**TASK TO COMPLETE**
The required output is the line with "Ag1 Br8 In3 Rb2 | 34.1" and each line that follows it to the end of the entries below, copied exactly and with nothing added.

**SUPPLIED ENTRIES**
============
Estimates, from a fitted model

compound | ML-estimated average atomic volume [Å³]
Ga2Ni9Pd14 | 13.39
YBaCo3.4Fe0.6O7 | 13.41
S2Nb2O7 | 13.63
Ag1 Br8 In3 Rb2 | 34.1
Mo1 S12 Te3 Y2 | 24.3
Se1.344RuS0.576 | 16.56
Fe2 O5 Si1 | 10.78
Cl1 Ga1 La2 | 27.9
Sr7CuPt2O12 | 14.20
CrH12N4F8 | 8.65
B7 K9 Na3 Nd3 O21 (P2/c, No. 13) | 14.46
K2 O11 Si1 V2 Zn3 | 14.31
Al1 Ba1 Dy1 O6 Si1 | 12.75
Si5Co | 14.69
Ba2H6C4S4Cl | 16.83
Ru1 Si1 Y1 | 18.34
In3 Rh5 Sm1 | 17.50
Br1 H5 N1 O4 Pb1 Si5 | 15.43
Ba2 H2 Mn3 O16 P4 (P21/c, No. 14) | 12.47
Zn2Sb3H7C6O6 | 13.19
Cr4 Rh1 Zn17 | 14.45
Al1 Ba2 Cl12 Mn2 | 26.4
F2 Na1 O2 P1 (Pnma, No. 62) | 13.74
Ag6 Er1 Mo1 Sr2 | 23.1
AlBH3C5NBr8 | 22.0
Ba5 F22 Hf3 | 14.83
H8 Mn1 O8 Zr1 | 8.33
Pt2 S2 Y5 (Cmcm, No. 63) | 22.7
La3Sb3Si2Se8Br10 | 30.1
Nd1 O6 Pt2 | 12.80
Dy2 I7 Rb1 | 43.5
Cs1 P1 S4 Sr1 | 28.2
============
**RESPONSE BELOW**
Ag1 Br8 In3 Rb2 | 34.1
Mo1 S12 Te3 Y2 | 24.3
Se1.344RuS0.576 | 16.56
Fe2 O5 Si1 | 10.78
Cl1 Ga1 La2 | 27.9
Sr7CuPt2O12 | 14.20
CrH12N4F8 | 8.65
B7 K9 Na3 Nd3 O21 (P2/c, No. 13) | 14.46
K2 O11 Si1 V2 Zn3 | 14.31
Al1 Ba1 Dy1 O6 Si1 | 12.75
Si5Co | 14.69
Ba2H6C4S4Cl | 16.83
Ru1 Si1 Y1 | 18.34
In3 Rh5 Sm1 | 17.50
Br1 H5 N1 O4 Pb1 Si5 | 15.43
Ba2 H2 Mn3 O16 P4 (P21/c, No. 14) | 12.47
Zn2Sb3H7C6O6 | 13.19
Cr4 Rh1 Zn17 | 14.45
Al1 Ba2 Cl12 Mn2 | 26.4
F2 Na1 O2 P1 (Pnma, No. 62) | 13.74
Ag6 Er1 Mo1 Sr2 | 23.1
AlBH3C5NBr8 | 22.0
Ba5 F22 Hf3 | 14.83
H8 Mn1 O8 Zr1 | 8.33
Pt2 S2 Y5 (Cmcm, No. 63) | 22.7
La3Sb3Si2Se8Br10 | 30.1
Nd1 O6 Pt2 | 12.80
Dy2 I7 Rb1 | 43.5
Cs1 P1 S4 Sr1 | 28.2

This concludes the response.